• Work task:
In the entries below, how many lines hold the word "that"? Answer with the number only.

[Stored data entries]
* * * *
ML-r²SCAN predicts that B10CaHfTa2V in P4mm has a reflectance (550 nm) of 49.5 %.

ML-r²SCAN gives Y3CuAu12 in P4/mmm a reflectance (550 nm) of 55.7 %.

ML-r²SCAN gives CeZn5 in P6/mmm a reflectance (550 nm) of 57.9 %.

ML-r²SCAN predicts that MgPt5Bi in P4/mmm has a reflectance (550 nm) of 67.6 %.

ML-r²SCAN predicts that Hf2Rh3Mg in P-3m1 has a reflectance (550 nm) of 38.3 %.

ML-r²SCAN predicts that MgPd5Sc4 in P4/mmm has a reflectance (550 nm) of 45.5 %.

ML-r²SCAN predicts that Ca3PtSn3 in C2/m has a reflectance (550 nm) of 46.3 %.

ML-r²SCAN gives BCa2Rh6 in Fm-3m a reflectance (550 nm) of 61.9 %.

ML-r2SCAN+rVV10 predicts that PtS6Ta2 in Cc has a reflectance (550 nm) of 30.4 %.

ML-r²SCAN gives Al4CaZr6 in C2/m a reflectance (550 nm) of 52.2 %.

ML-r²SCAN predicts that Mn3Pt2Rh3 in Cmmm has a reflectance (550 nm) of 63.5 %.

ML-r²SCAN gives Mg14RuZn in P-6m2 a reflectance (550 nm) of 77.5 %.

ML-r2SCAN+rVV10 gives Ba2CuF2S2 in P-4m2 a reflectance (550 nm) of 9.8 %.

ML-r²SCAN gives Au2TlZn in P63/mmc a reflectance (550 nm) of 71.7 %.

ML-r²SCAN predicts that VB4 in Pnnm has a reflectance (550 nm) of 45.3 %.

ML-r²SCAN predicts that Cu6Nb2Sc in P6/mmm has a reflectance (550 nm) of 64.5 %.

ML-r²SCAN gives Ni2Sr6Zn43 in C2 a reflectance (550 nm) of 68.8 %.

ML-r²SCAN predicts that Au4BaGa6In4 in P1 has a reflectance (550 nm) of 71.7 %.

ML-r²SCAN gives NbPN3 in Amm2 a reflectance (550 nm) of 25.7 %.

ML-r2SCAN+rVV10 gives NiY3 in Cmcm a reflectance (550 nm) of 53.5 %.

ML-r2SCAN+rVV10 gives SeSn2Te in R-3m a reflectance (550 nm) of 71.5 %.

ML-r²SCAN gives GaNi7Si2 in I4/mmm a reflectance (550 nm) of 60.1 %.

ML-r²SCAN predicts that Ga3MnRu2 in P4/mmm has a reflectance (550 nm) of 49.8 %.

ML-r²SCAN gives PtNb4In in P3m1 a reflectance (550 nm) of 59.6 %.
* * * *
• Written solution:
11